▶ [Task requirements]
Reproduce exactly the lines of the material beneath, from the line that contains "r2SCAN meta-GGA run" to the line that contains "Computed values", both included, and no other lines.

##### Task data #####

HSE06 hybrid DFT run on Al(H2PO4)3 [R3c] finished: calculated Eg^dir = 7.62 eV
HSE06 hybrid DFT run on IrMgO4 [#30] finished: calculated Eg^dir = 0.90 eV
r²SCAN+U run on HfTi3O5 [P-1] finished: calculated Eg^dir = 0.96 eV
PBE0 run on SrSiF6 [#166] finished: calculated Eg^dir = 10.71 eV, ρ = 4.00 g/cm³
r²SCAN+U run on PtCu2Y2SrBa2O10 [#12] finished: calculated Eg^dir = 2.00 eV
r2SCAN meta-GGA run on CsLiMgH4 [P-6] finished: calculated Eg^dir = 4.05 eV
HSE06 hybrid DFT run on YKP2O7 [#14] finished: calculated Eg^dir = 7.06 eV
HSE06 hybrid DFT run on PbGeTe2 [#227] finished: calculated Eg^dir = 0.85 eV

Computed values

crystal, symmetry, case, functional, result
beryllium mercury zinc telluride BeHgZn2Te4, No. 5, +1.6% biaxial strain in the (001) plane, PBEsol, distance from Hg to its farthest first-shell neighbor 2.806 Å; strain perpendicular to the (001) plane -1.143 %
As3Cr2Hg4I3, No. 6, +1.5% biaxial strain in the (100) plane, PBEsol, distance from Hg to its farthest first-shell neighbor 3.320 Å; strain perpendicular to the (100) plane -1.752 %
HgS4Se2Zn5, No. 8, +0.5% biaxial strain in the (001) plane, r2SCAN, distance from Hg to its farthest first-shell neighbor 2.630 Å; strain perpendicular to the (001) plane -0.323 %
Hg3S2Te, No. 5, +3.6% biaxial strain in the (100) plane, PBE+D3(BJ), distance from Hg to its farthest first-shell neighbor 2.437 Å; strain perpendicular to the (100) plane -2.917 %
ordered Cd0.25Hg0.25Zn0.5S, No. 8, -1% biaxial strain in the (100) plane, PBEsol, distance from Hg to its farthest first-shell neighbor 2.514 Å; strain perpendicular to the (100) plane 0.779 %
H2HgSnO4, Pmc21, +2% biaxial strain in the (001) plane, r2SCAN, distance from Hg to its farthest first-shell neighbor 2.616 Å; strain perpendicular to the (001) plane -1.959 %
cesium yttrium mercury selenide CsYHgSe3, No. 63, +2% biaxial strain in the (001) plane, r2SCAN, distance from Hg to its farthest first-shell neighbor 2.773 Å; strain perpendicular to the (001) plane -0.541 %
ordered Hg0.5Zn0.5S, No. 8, +1.5% uniaxial strain along [010], r2SCAN, distance from Hg to its farthest first-shell neighbor 2.563 Å; mean strain normal to the load axis -0.500 %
Formula; Symmetry; Case; Method; Remark; Result
Sc₃Mn₂PdGe₃ (010) surface; Amm2; 22.5 Å thick; DFT (PBEsol); not the ground state; calculated energy gap 0.0 eV
Ru3Ge; P63/mmc; -; MS-B86bl; doubtful: the average over energy may be far from the value at the Fermi level itself, and can even change the other way; DOS within ~0.4 eV of EF 1.270 states/eV per atom
CdHg₄Te₅ (010) surface; Imm2; 11.5 Å thick; r2SCAN meta-GGA; -; "mean nearest-neighbor separation 2.798 angstrom; extent of the slab's atomic coordinates along the surface normal 9.705 angstrom; minimum atomic pair distance r_min 2.777 angstrom"
LiO (001) surface; Pnma; 9.2 Å thick; HISS; -; electron affinity (EA) 0.9 eV
Hf₂TiPt₂NiAl₃; Amm2; -; HSE06 hybrid DFT; -; volume 16 Å3/atom
ZrRh5Si; P4/mmm; neutral Rh-on-Si antisite, 28-atom cell; HSE12; -; DOS within ~0.4 eV of EF 0.572 states/eV per atom
YZn₂Ga₂ (100) surface; I4/mmm; 12.1 Å thick; r2SCAN+D3(BJ)-ATM; doubtful: the cells may differ in a second way, such as a distortion that only some of them made, so their differences needn't come from the stated change; γ_surf 1.3 J/m^2
AgAs₂ (001) surface; P2₁/c; 11.6 Å thick; sX-LDA; -; ionization potential 5.2 eV
SrAg₂GeS₄ (001) surface; I222; 3.8 Å thick; DFT (PBEsol); -; γ_surf 0.4 J/m^2
RbFeS₂; Immm; Ni-on-Fe substitution (Ni_{Fe}), 1 in every 8 substituted; r2SCAN meta-GGA; -; ΔE_sub 1.2 eV
KPtO6I; P312; S substituting for O, 1 in 18; r2SCANh; -; "calculated largest gap near EF 2.796 eV; calculated E_LUMO − E_HOMO 2.796 eV"
Na₃LaCl₆; R-3; -; SevenNet-0+D3(BJ) (machine-learned potential); -; "C44 10.73 GPa; νH 0.315; longitudinal sound speed in the polycrystalline material 3.580 km/s; transverse elastic wave velocity in the polycrystal 1.860 km/s; Debye temperature (elastic) 204.8 K"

#####

▶ [Answer for the task]
r2SCAN meta-GGA run on CsLiMgH4 [P-6] finished: calculated Eg^dir = 4.05 eV
HSE06 hybrid DFT run on YKP2O7 [#14] finished: calculated Eg^dir = 7.06 eV
HSE06 hybrid DFT run on PbGeTe2 [#227] finished: calculated Eg^dir = 0.85 eV

Computed values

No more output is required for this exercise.